• _Exercise instructions_: Find how many lines in the material hold the word "structures", then state that number and nothing more.

• _Data excerpts_:

Relaxed structures from a DFT study of Mo(NH3)(OH) adsorbed on Mo/N-terminated β-Mo2N(001)

They can include metastable forms and reference structures, such as a clean host or a free molecule. Learned potentials proposed many of the starting structures, and made any amorphous part.

A slab (H4Mo73N37O), relaxed in rev-vdW-DF2 with the first 72 atoms held:
115
Lattice="12.0037 0 0 -3.0009 9.0027 0 0 0 27.5" pbc="T T F"
Mo 1.511 1.5 6
Mo 7.512 1.5 6
Mo -1.49 4.501 6
Mo 4.511 4.501 6
Mo 1.51 7.502 6
Mo 7.512 7.502 6
N 0.01 0 6.094
N 6.012 0 6.094
N 3.011 3.001 6.094
N 9.013 3.001 6.094
N 0.01 6.002 6.094
N 6.012 6.002 6.094
Mo 4.511 1.5 6.189
Mo 10.513 1.5 6.189
Mo 1.511 4.501 6.189
Mo 7.512 4.501 6.189
Mo -1.49 7.502 6.189
Mo 4.511 7.502 6.189
Mo 3.011 0 7.997
Mo 9.013 0 7.997
Mo 0.01 3.001 7.997
Mo 6.012 3.001 7.997
Mo 3.011 6.002 7.997
Mo 9.013 6.002 7.997
N 1.511 1.5 8.091
N 7.512 1.5 8.091
N -1.49 4.501 8.091
N 4.511 4.501 8.091
N 1.51 7.502 8.091
N 7.512 7.502 8.091
Mo 0.01 0 8.185
Mo 6.012 0 8.185
Mo 3.011 3.001 8.185
Mo 9.013 3.001 8.185
Mo 0.01 6.002 8.185
Mo 6.012 6.002 8.185
Mo 4.511 1.5 9.993
Mo 10.513 1.5 9.993
Mo 1.511 4.501 9.993
Mo 7.512 4.501 9.993
Mo -1.49 7.502 9.993
Mo 4.511 7.502 9.993
N 3.011 0 10.088
N 9.013 0 10.088
N 0.01 3.001 10.088
N 6.012 3.001 10.088
N 3.011 6.002 10.088
N 9.013 6.002 10.088
Mo 1.511 1.5 10.182
Mo 7.512 1.5 10.182
Mo -1.49 4.501 10.182
Mo 4.511 4.501 10.182
Mo 1.51 7.502 10.182
Mo 7.512 7.502 10.182
Mo 0.01 0 11.99
Mo 6.012 0 11.99
Mo 3.011 3.001 11.99
Mo 9.013 3.001 11.99
Mo 0.01 6.002 11.99
Mo 6.012 6.002 11.99
N 4.511 1.5 12.084
N 10.513 1.5 12.084
N 1.511 4.501 12.084
N 7.512 4.501 12.084
N -1.49 7.502 12.084
N 4.511 7.502 12.084
Mo 3.011 0 12.178
Mo 9.013 0 12.178
Mo 0.01 3.001 12.178
Mo 6.012 3.001 12.178
Mo 3.011 6.002 12.178
Mo 9.013 6.002 12.178
N 6.002 6.008 14.026
N -2.97 8.992 14.042
N 6.004 0.008 14.058
N 3.023 3.005 14.069
N 8.998 3.006 14.077
N 0.018 5.996 14.058
Mo 7.459 7.531 14.059
Mo 1.519 1.511 14.166
Mo 7.475 1.538 14.164
Mo 10.554 1.493 14.208
Mo 4.527 4.525 14.175
Mo 10.491 4.493 14.168
Mo 1.495 7.505 14.163
Mo 4.491 7.489 14.25
Mo -1.398 7.586 14.213
Mo 4.5 1.482 14.27
Mo 1.532 4.508 14.264
Mo 7.485 4.491 14.293
Mo 0.026 0.078 16.039
Mo -0.022 3.03 15.998
Mo 2.988 5.993 15.999
Mo 9.063 6.16 15.996
Mo -0.003 8.992 16
Mo 6.003 8.974 15.955
Mo 9.032 2.72 16.108
Mo 3.008 2.975 16.069
Mo 6.04 2.983 16.061
Mo 6.054 5.886 16.132
Mo 0.008 5.962 16.057
Mo 3.012 8.938 16.051
N 7.493 7.593 16.196
N 1.514 1.528 16.34
N 4.474 4.487 16.314
N 10.449 4.474 16.296
N 1.473 7.481 16.335
N 7.44 1.389 16.358
Mo 8.059 4.664 17.455
O 6.367 5.633 18.251
H 5.636 5.1 18.619
H 9.951 5.107 19.43
N 8.942 4.948 19.507
H 8.52 5.782 19.93
H 8.79 4.152 20.135

A slab (H4Mo73N37O), relaxed in rev-vdW-DF2 with the first 72 atoms held:
115
Lattice="12.0037 0 0 -3.0009 9.0027 0 0 0 27.5" pbc="T T F"
Mo 1.511 1.5 6
Mo 7.512 1.5 6
Mo -1.49 4.501 6
Mo 4.511 4.501 6
Mo 1.51 7.502 6
Mo 7.512 7.502 6
N 0.01 0 6.094
N 6.012 0 6.094
N 3.011 3.001 6.094
N 9.013 3.001 6.094
N 0.01 6.002 6.094
N 6.012 6.002 6.094
Mo 4.511 1.5 6.189
Mo 10.513 1.5 6.189
Mo 1.511 4.501 6.189
Mo 7.512 4.501 6.189
Mo -1.49 7.502 6.189
Mo 4.511 7.502 6.189
Mo 3.011 0 7.997
Mo 9.013 0 7.997
Mo 0.01 3.001 7.997
Mo 6.012 3.001 7.997
Mo 3.011 6.002 7.997
Mo 9.013 6.002 7.997
N 1.511 1.5 8.091
N 7.512 1.5 8.091
N -1.49 4.501 8.091
N 4.511 4.501 8.091
N 1.51 7.502 8.091
N 7.512 7.502 8.091
Mo 0.01 0 8.185
Mo 6.012 0 8.185
Mo 3.011 3.001 8.185
Mo 9.013 3.001 8.185
Mo 0.01 6.002 8.185
Mo 6.012 6.002 8.185
Mo 4.511 1.5 9.993
Mo 10.513 1.5 9.993
Mo 1.511 4.501 9.993
Mo 7.512 4.501 9.993
Mo -1.49 7.502 9.993
Mo 4.511 7.502 9.993
N 3.011 0 10.088
N 9.013 0 10.088
N 0.01 3.001 10.088
N 6.012 3.001 10.088
N 3.011 6.002 10.088
N 9.013 6.002 10.088
Mo 1.511 1.5 10.182
Mo 7.512 1.5 10.182
Mo -1.49 4.501 10.182
Mo 4.511 4.501 10.182
Mo 1.51 7.502 10.182
Mo 7.512 7.502 10.182
Mo 0.01 0 11.99
Mo 6.012 0 11.99
Mo 3.011 3.001 11.99
Mo 9.013 3.001 11.99
Mo 0.01 6.002 11.99
Mo 6.012 6.002 11.99
N 4.511 1.5 12.084
N 10.513 1.5 12.084
N 1.511 4.501 12.084
N 7.512 4.501 12.084
N -1.49 7.502 12.084
N 4.511 7.502 12.084
Mo 3.011 0 12.178
Mo 9.013 0 12.178
Mo 0.01 3.001 12.178
Mo 6.012 3.001 12.178
Mo 3.011 6.002 12.178
Mo 9.013 6.002 12.178
N 3.016 3.005 14.023
N 6.032 5.989 14.046
N 3.023 8.998 14.046
N 0.02 0.003 14.066
Mo 7.54 1.466 14.104
N 9.015 2.994 14.052
Mo 4.476 4.527 14.073
N 0.006 6.006 14.063
Mo 1.542 1.501 14.176
Mo 4.454 1.458 14.236
Mo -1.5 4.501 14.166
Mo 7.587 4.562 14.231
Mo 1.509 7.525 14.161
Mo 7.537 7.485 14.162
Mo 10.505 1.485 14.267
Mo 1.524 4.508 14.263
Mo -1.513 7.482 14.262
Mo 4.512 7.489 14.251
Mo -0.003 2.994 15.982
Mo 3.029 6.022 15.975
Mo 6.026 6.045 16.044
Mo 9.015 5.976 15.999
Mo 6.027 8.985 15.991
Mo 3.068 0.049 16.053
Mo 5.882 0.003 16.102
Mo 3.018 2.954 16.106
Mo 9.054 3.016 16.059
Mo 0.022 5.979 16.053
Mo 8.984 9 16.064
N 7.589 1.455 16.219
Mo 5.948 2.939 16.166
N 4.502 4.565 16.205
N 1.471 1.491 16.32
N 1.481 7.452 16.335
N 7.546 7.477 16.349
N -1.476 4.508 16.355
Mo 5.063 1.769 17.908
O 3.289 2.739 18.23
H 7.642 1.349 18.531
H 2.554 2.185 18.563
N 6.852 1.4 19.197
H 6.838 0.522 19.724
H 7.052 2.169 19.849

A slab (H4Mo73N37O), relaxed in rev-vdW-DF2 with the first 72 atoms held:
115
Lattice="12.0037 0 0 -3.0009 9.0027 0 0 0 27.5" pbc="T T F"
Mo 1.511 1.5 6
Mo 7.512 1.5 6
Mo -1.49 4.501 6
Mo 4.511 4.501 6
Mo 1.51 7.502 6
Mo 7.512 7.502 6
N 0.01 0 6.094
N 6.012 0 6.094
N 3.011 3.001 6.094
N 9.013 3.001 6.094
N 0.01 6.002 6.094
N 6.012 6.002 6.094
Mo 4.511 1.5 6.189
Mo 10.513 1.5 6.189
Mo 1.511 4.501 6.189
Mo 7.512 4.501 6.189
Mo -1.49 7.502 6.189
Mo 4.511 7.502 6.189
Mo 3.011 0 7.997
Mo 9.013 0 7.997
Mo 0.01 3.001 7.997
Mo 6.012 3.001 7.997
Mo 3.011 6.002 7.997
Mo 9.013 6.002 7.997
N 1.511 1.5 8.091
N 7.512 1.5 8.091
N -1.49 4.501 8.091
N 4.511 4.501 8.091
N 1.51 7.502 8.091
N 7.512 7.502 8.091
Mo 0.01 0 8.185
Mo 6.012 0 8.185
Mo 3.011 3.001 8.185
Mo 9.013 3.001 8.185
Mo 0.01 6.002 8.185
Mo 6.012 6.002 8.185
Mo 4.511 1.5 9.993
Mo 10.513 1.5 9.993
Mo 1.511 4.501 9.993
Mo 7.512 4.501 9.993
Mo -1.49 7.502 9.993
Mo 4.511 7.502 9.993
N 3.011 0 10.088
N 9.013 0 10.088
N 0.01 3.001 10.088
N 6.012 3.001 10.088
N 3.011 6.002 10.088
N 9.013 6.002 10.088
Mo 1.511 1.5 10.182
Mo 7.512 1.5 10.182
Mo -1.49 4.501 10.182
Mo 4.511 4.501 10.182
Mo 1.51 7.502 10.182
Mo 7.512 7.502 10.182
Mo 0.01 0 11.99
Mo 6.012 0 11.99
Mo 3.011 3.001 11.99
Mo 9.013 3.001 11.99
Mo 0.01 6.002 11.99
Mo 6.012 6.002 11.99
N 4.511 1.5 12.084
N 10.513 1.5 12.084
N 1.511 4.501 12.084
N 7.512 4.501 12.084
N -1.49 7.502 12.084
N 4.511 7.502 12.084
Mo 3.011 0 12.178
Mo 9.013 0 12.178
Mo 0.01 3.001 12.178
Mo 6.012 3.001 12.178
Mo 3.011 6.002 12.178
Mo 9.013 6.002 12.178
N 3 3 14.05
N 0.007 0.001 14.054
N 6.014 0 14.058
Mo 1.511 1.513 14.149
Mo 7.538 1.464 14.11
N 9.016 3 14.051
Mo 4.494 4.494 14.146
N -0.008 6.026 14.051
N 6.022 5.985 14.052
Mo 1.498 4.531 14.237
Mo 7.562 4.545 14.241
Mo 10.498 4.514 14.157
Mo 1.514 7.522 14.158
Mo 4.523 7.491 14.243
Mo 7.523 7.494 14.16
Mo 4.488 1.493 14.27
Mo 10.509 1.495 14.255
Mo -1.532 7.472 14.257
Mo 11.972 -0.001 16.049
Mo -0.002 2.996 15.986
Mo 0.031 5.951 16.041
Mo 3.007 6.014 15.989
Mo 6.009 6.036 16.046
Mo 9.007 5.997 15.992
Mo 6.012 8.996 15.992
Mo 5.978 0.048 16.086
Mo 3.041 3 16.113
Mo 6.049 2.982 16.073
Mo 9.053 3.013 16.051
Mo -0.009 8.981 16.071
N 7.59 1.496 16.249
N 1.427 1.517 16.278
N -1.491 4.52 16.343
N 4.512 4.591 16.28
N 1.513 7.467 16.293
N 7.522 7.488 16.346
Mo 4.487 1.691 17.581
O 3.254 0.098 18.209
H 0.623 8.24 18.488
N 4.616 2.275 19.749
H 4.529 3.292 19.837
H 5.518 2.005 20.154
H 3.866 1.836 20.293

A slab (H4Mo73N37O), relaxed in rev-vdW-DF2 with the first 72 atoms held:
115
Lattice="12.0037 0 0 -3.0009 9.0027 0 0 0 27.5" pbc="T T F"
Mo 1.511 1.5 6
Mo 7.512 1.5 6
Mo -1.49 4.501 6
Mo 4.511 4.501 6
Mo 1.51 7.502 6
Mo 7.512 7.502 6
N 0.01 0 6.094
N 6.012 0 6.094
N 3.011 3.001 6.094
N 9.013 3.001 6.094
N 0.01 6.002 6.094
N 6.012 6.002 6.094
Mo 4.511 1.5 6.189
Mo 10.513 1.5 6.189
Mo 1.511 4.501 6.189
Mo 7.512 4.501 6.189
Mo -1.49 7.502 6.189
Mo 4.511 7.502 6.189
Mo 3.011 0 7.997
Mo 9.013 0 7.997
Mo 0.01 3.001 7.997
Mo 6.012 3.001 7.997
Mo 3.011 6.002 7.997
Mo 9.013 6.002 7.997
N 1.511 1.5 8.091
N 7.512 1.5 8.091
N -1.49 4.501 8.091
N 4.511 4.501 8.091
N 1.51 7.502 8.091
N 7.512 7.502 8.091
Mo 0.01 0 8.185
Mo 6.012 0 8.185
Mo 3.011 3.001 8.185
Mo 9.013 3.001 8.185
Mo 0.01 6.002 8.185
Mo 6.012 6.002 8.185
Mo 4.511 1.5 9.993
Mo 10.513 1.5 9.993
Mo 1.511 4.501 9.993
Mo 7.512 4.501 9.993
Mo -1.49 7.502 9.993
Mo 4.511 7.502 9.993
N 3.011 0 10.088
N 9.013 0 10.088
N 0.01 3.001 10.088
N 6.012 3.001 10.088
N 3.011 6.002 10.088
N 9.013 6.002 10.088
Mo 1.511 1.5 10.182
Mo 7.512 1.5 10.182
Mo -1.49 4.501 10.182
Mo 4.511 4.501 10.182
Mo 1.51 7.502 10.182
Mo 7.512 7.502 10.182
Mo 0.01 0 11.99
Mo 6.012 0 11.99
Mo 3.011 3.001 11.99
Mo 9.013 3.001 11.99
Mo 0.01 6.002 11.99
Mo 6.012 6.002 11.99
N 4.511 1.5 12.084
N 10.513 1.5 12.084
N 1.511 4.501 12.084
N 7.512 4.501 12.084
N -1.49 7.502 12.084
N 4.511 7.502 12.084
Mo 3.011 0 12.178
Mo 9.013 0 12.178
Mo 0.01 3.001 12.178
Mo 6.012 3.001 12.178
Mo 3.011 6.002 12.178
Mo 9.013 6.002 12.178
N 3.022 3.002 14.044
N -2.981 8.996 14.029
N 6.008 0.004 14.057
Mo 1.555 1.428 14.071
N 9.011 2.994 14.075
N 0.019 5.99 14.057
N 5.998 6.038 14.063
Mo 4.478 1.474 14.241
Mo 7.541 1.474 14.158
Mo 4.511 4.516 14.157
Mo 10.498 4.477 14.175
Mo 1.599 4.587 14.21
Mo 7.509 4.581 14.225
Mo 1.523 7.479 14.159
Mo 7.536 7.535 14.177
Mo 10.5 1.479 14.297
Mo -1.48 7.493 14.258
Mo 4.491 7.506 14.266
Mo 0.173 3.042 15.988
Mo 3.054 3.028 16.039
Mo 5.984 3.006 15.972
Mo 3.012 5.997 15.997
Mo 9.021 5.962 16.012
Mo 0.022 8.987 15.978
Mo 8.992 0.039 16.062
Mo 11.896 0.047 16.137
Mo 8.727 3.024 16.106
Mo -0.041 5.996 16.052
Mo 5.994 5.997 16.062
Mo 2.943 8.997 16.053
N 1.608 1.456 16.204
N 7.385 1.441 16.337
N 10.483 4.426 16.309
N 4.519 4.514 16.341
N 1.494 7.443 16.338
N 7.499 7.466 16.312
Mo 10.673 2.06 17.456
O 11.631 0.364 18.256
H 8.09 8.638 18.616
H -0.934 3.955 19.445
N 10.965 2.937 19.509
H -0.173 2.552 19.901
H 10.197 2.735 20.156

A slab (H4Mo73N37O), relaxed in rev-vdW-DF2 with the first 72 atoms held:
115
Lattice="12.0037 0 0 -3.0009 9.0027 0 0 0 27.5" pbc="T T F"
Mo 1.511 1.5 6
Mo 7.512 1.5 6
Mo -1.49 4.501 6
Mo 4.511 4.501 6
Mo 1.51 7.502 6
Mo 7.512 7.502 6
N 0.01 0 6.094
N 6.012 0 6.094
N 3.011 3.001 6.094
N 9.013 3.001 6.094
N 0.01 6.002 6.094
N 6.012 6.002 6.094
Mo 4.511 1.5 6.189
Mo 10.513 1.5 6.189
Mo 1.511 4.501 6.189
Mo 7.512 4.501 6.189
Mo -1.49 7.502 6.189
Mo 4.511 7.502 6.189
Mo 3.011 0 7.997
Mo 9.013 0 7.997
Mo 0.01 3.001 7.997
Mo 6.012 3.001 7.997
Mo 3.011 6.002 7.997
Mo 9.013 6.002 7.997
N 1.511 1.5 8.091
N 7.512 1.5 8.091
N -1.49 4.501 8.091
N 4.511 4.501 8.091
N 1.51 7.502 8.091
N 7.512 7.502 8.091
Mo 0.01 0 8.185
Mo 6.012 0 8.185
Mo 3.011 3.001 8.185
Mo 9.013 3.001 8.185
Mo 0.01 6.002 8.185
Mo 6.012 6.002 8.185
Mo 4.511 1.5 9.993
Mo 10.513 1.5 9.993
Mo 1.511 4.501 9.993
Mo 7.512 4.501 9.993
Mo -1.49 7.502 9.993
Mo 4.511 7.502 9.993
N 3.011 0 10.088
N 9.013 0 10.088
N 0.01 3.001 10.088
N 6.012 3.001 10.088
N 3.011 6.002 10.088
N 9.013 6.002 10.088
Mo 1.511 1.5 10.182
Mo 7.512 1.5 10.182
Mo -1.49 4.501 10.182
Mo 4.511 4.501 10.182
Mo 1.51 7.502 10.182
Mo 7.512 7.502 10.182
Mo 0.01 0 11.99
Mo 6.012 0 11.99
Mo 3.011 3.001 11.99
Mo 9.013 3.001 11.99
Mo 0.01 6.002 11.99
Mo 6.012 6.002 11.99
N 4.511 1.5 12.084
N 10.513 1.5 12.084
N 1.511 4.501 12.084
N 7.512 4.501 12.084
N -1.49 7.502 12.084
N 4.511 7.502 12.084
Mo 3.011 0 12.178
Mo 9.013 0 12.178
Mo 0.01 3.001 12.178
Mo 6.012 3.001 12.178
Mo 3.011 6.002 12.178
Mo 9.013 6.002 12.178
N 3.022 3.002 14.044
N -2.981 8.996 14.029
N 6.008 0.004 14.057
Mo 1.555 1.428 14.071
N 9.011 2.994 14.075
N 0.02 5.99 14.057
N 5.998 6.038 14.063
Mo 4.479 1.475 14.241
Mo 7.541 1.474 14.158
Mo 4.511 4.516 14.157
Mo 10.498 4.477 14.175
Mo 1.599 4.587 14.21
Mo 7.509 4.581 14.226
Mo 1.523 7.48 14.159
Mo 7.536 7.535 14.177
Mo 10.501 1.479 14.296
Mo -1.479 7.493 14.258
Mo 4.491 7.506 14.266
Mo 0.171 3.041 15.99
Mo 3.053 3.029 16.039
Mo 5.986 3.006 15.972
Mo 3.012 5.997 15.997
Mo 9.021 5.962 16.011
Mo 0.022 8.987 15.978
Mo 8.993 0.039 16.062
Mo 11.897 0.046 16.137
Mo 8.732 3.022 16.107
Mo -0.039 5.997 16.052
Mo 5.994 5.997 16.062
Mo 2.944 8.997 16.053
N 1.608 1.456 16.204
N 7.387 1.442 16.337
N 10.484 4.429 16.308
N 4.519 4.514 16.341
N 1.495 7.444 16.338
N 7.498 7.466 16.311
Mo 10.675 2.056 17.461
O 11.632 0.357 18.257
H 8.089 8.629 18.612
N 10.983 2.912 19.521
H -0.829 3.917 19.464
H -0.201 2.454 19.933
H 10.182 2.774 20.146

• _Problem solution_: 2